▶ What to do:
Copy all of the records below verbatim.
◆ ◆ ◆ ◆ ◆ ◆ ◆
formula & functional & electron barrier [eV] \\
\hline
Mo (110) on top of wurtzite-type GaN (11−20) & ML-r2SCAN+rVV10 with HSE06 band edges & 1.01 \\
{"formula": "4H-SiC (0001)/Y₃Au₂ interface", "xc": "ML-r²SCAN with HSE06 band edges", "remark": "this method failed a lab check", "electron barrier [eV]": 1.18}
{"formula": "Ta₀.₈₁Y₀.₁₉O₀.₈₄N₀.₉₈ glass", "xc": "ML-r²SCAN with HSE06's shift", "remark": "a learned potential made the glass; this method failed a lab check", "predicted Tauc gap [eV]": 3.17}
{"formula": "tetragonal Sr₅As₂S₂", "sg": "P4̄m2, tetragonal", "case": "Va_S defect", "xc": "ML-DD-RSH-CAM", "remark": "further charges may be stable", "transition level above valence band (0/-1) [eV]": 2.20}
{"formula": "monoclinic AuTh₂Nb₃O₁₂ (310)", "sg": "C2/c, monoclinic", "xc": "ML-r2SCAN meta-GGA", "ionization energy [eV]": 6.13}
{"formula": "hexagonal MgB₂ (101̄1) on an orthorhombic YF₃ (010) substrate", "xc": "ML-r²SCAN+rVV10 with HSE06 band edges", "remark": "this method failed a lab check", "electron barrier [eV]": 2.84}
{"formula": "K2Co2O5", "sg": "Cmce", "xc": "ML-GW (G0W0@r²SCAN+U)", "predicted band gap [eV]": 3.04}
{"formula": "rhombohedral LiPb (112̄0) on a scheelite CaWO₄ (001) substrate", "xc": "ML-r²SCAN+rVV10 with HSE06 band edges", "remark": "this method failed a lab check", "electron barrier [eV]": 0.55}
{"formula": "amorphous SiO₂–HfO₂ dielectric stack incorporating a layer of Sr–Zr–O with cation fractions of 50% Sr and 50% Zr", "xc": "ML-r2SCAN meta-GGA", "remark": "a learned potential made the glass; this method failed a lab check; the HfO2 is largely crystalline", "threshold shift [V]": -0.695}
{"formula": "BaSr4Au2O8", "sg": "I4/mmm", "case": "neutral O vacancy, O-rich", "xc": "ML-r2SCAN meta-GGA", "formation energy [eV]": 2.33}
{"formula": "Na4NbO4", "sg": "I-42m", "xc": "ML-DFT (PBEsol)", "bulk modulus [GPa]": 37.2}
{"formula": "Cs4Ca3Sb(CO3)4TeF3", "sg": "Pmm2", "case": "(001) surface", "xc": "ML-r²SCAN+rVV10", "surface energy [J/m2]": 0.20}
{"formula": "tetragonal TlAg₂GaS₄", "sg": "I4̄, tetragonal", "xc": "ML-r2SCAN meta-GGA", "electronic permittivity": 8.1}
{"formula": "cubic ZnMnCr₄S₈", "sg": "F4̄3m, cubic", "xc": "ML-r²SCAN and r²SCAN+rVV10", "static dielectric constant": 10.9}
{"formula": "InₓGa₁₋ₓAs (x = 0.375)/ZnSe₁₋ₓTeₓ (x = 0.125) heterostructure, coherently strained to (001)-oriented GaAs", "xc": "ML-HSE06 + spin-orbit coupling", "remark": "this method failed a lab check", "hole barrier from the first layer into the second [eV]": 0.78}
{"formula": "monoclinic Sr₂In₃PaS₆", "sg": "C2/m, monoclinic", "xc": "ML-r²SCAN+rVV10", "hole mass [m_e]": 0.69}
{"formula": "rhombohedral In₂Be₃P₁₀", "sg": "R3m, rhombohedral", "xc": "ML-r2SCAN meta-GGA", "hole mass [m_e]": 0.52}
◆ ◆ ◆ ◆ ◆ ◆ ◆
▶ Output below:
formula & functional & electron barrier [eV] \\
\hline
Mo (110) on top of wurtzite-type GaN (11−20) & ML-r2SCAN+rVV10 with HSE06 band edges & 1.01 \\
{"formula": "4H-SiC (0001)/Y₃Au₂ interface", "xc": "ML-r²SCAN with HSE06 band edges", "remark": "this method failed a lab check", "electron barrier [eV]": 1.18}
{"formula": "Ta₀.₈₁Y₀.₁₉O₀.₈₄N₀.₉₈ glass", "xc": "ML-r²SCAN with HSE06's shift", "remark": "a learned potential made the glass; this method failed a lab check", "predicted Tauc gap [eV]": 3.17}
{"formula": "tetragonal Sr₅As₂S₂", "sg": "P4̄m2, tetragonal", "case": "Va_S defect", "xc": "ML-DD-RSH-CAM", "remark": "further charges may be stable", "transition level above valence band (0/-1) [eV]": 2.20}
{"formula": "monoclinic AuTh₂Nb₃O₁₂ (310)", "sg": "C2/c, monoclinic", "xc": "ML-r2SCAN meta-GGA", "ionization energy [eV]": 6.13}
{"formula": "hexagonal MgB₂ (101̄1) on an orthorhombic YF₃ (010) substrate", "xc": "ML-r²SCAN+rVV10 with HSE06 band edges", "remark": "this method failed a lab check", "electron barrier [eV]": 2.84}
{"formula": "K2Co2O5", "sg": "Cmce", "xc": "ML-GW (G0W0@r²SCAN+U)", "predicted band gap [eV]": 3.04}
{"formula": "rhombohedral LiPb (112̄0) on a scheelite CaWO₄ (001) substrate", "xc": "ML-r²SCAN+rVV10 with HSE06 band edges", "remark": "this method failed a lab check", "electron barrier [eV]": 0.55}
{"formula": "amorphous SiO₂–HfO₂ dielectric stack incorporating a layer of Sr–Zr–O with cation fractions of 50% Sr and 50% Zr", "xc": "ML-r2SCAN meta-GGA", "remark": "a learned potential made the glass; this method failed a lab check; the HfO2 is largely crystalline", "threshold shift [V]": -0.695}
{"formula": "BaSr4Au2O8", "sg": "I4/mmm", "case": "neutral O vacancy, O-rich", "xc": "ML-r2SCAN meta-GGA", "formation energy [eV]": 2.33}
{"formula": "Na4NbO4", "sg": "I-42m", "xc": "ML-DFT (PBEsol)", "bulk modulus [GPa]": 37.2}
{"formula": "Cs4Ca3Sb(CO3)4TeF3", "sg": "Pmm2", "case": "(001) surface", "xc": "ML-r²SCAN+rVV10", "surface energy [J/m2]": 0.20}
{"formula": "tetragonal TlAg₂GaS₄", "sg": "I4̄, tetragonal", "xc": "ML-r2SCAN meta-GGA", "electronic permittivity": 8.1}
{"formula": "cubic ZnMnCr₄S₈", "sg": "F4̄3m, cubic", "xc": "ML-r²SCAN and r²SCAN+rVV10", "static dielectric constant": 10.9}
{"formula": "InₓGa₁₋ₓAs (x = 0.375)/ZnSe₁₋ₓTeₓ (x = 0.125) heterostructure, coherently strained to (001)-oriented GaAs", "xc": "ML-HSE06 + spin-orbit coupling", "remark": "this method failed a lab check", "hole barrier from the first layer into the second [eV]": 0.78}
{"formula": "monoclinic Sr₂In₃PaS₆", "sg": "C2/m, monoclinic", "xc": "ML-r²SCAN+rVV10", "hole mass [m_e]": 0.69}
{"formula": "rhombohedral In₂Be₃P₁₀", "sg": "R3m, rhombohedral", "xc": "ML-r2SCAN meta-GGA", "hole mass [m_e]": 0.52}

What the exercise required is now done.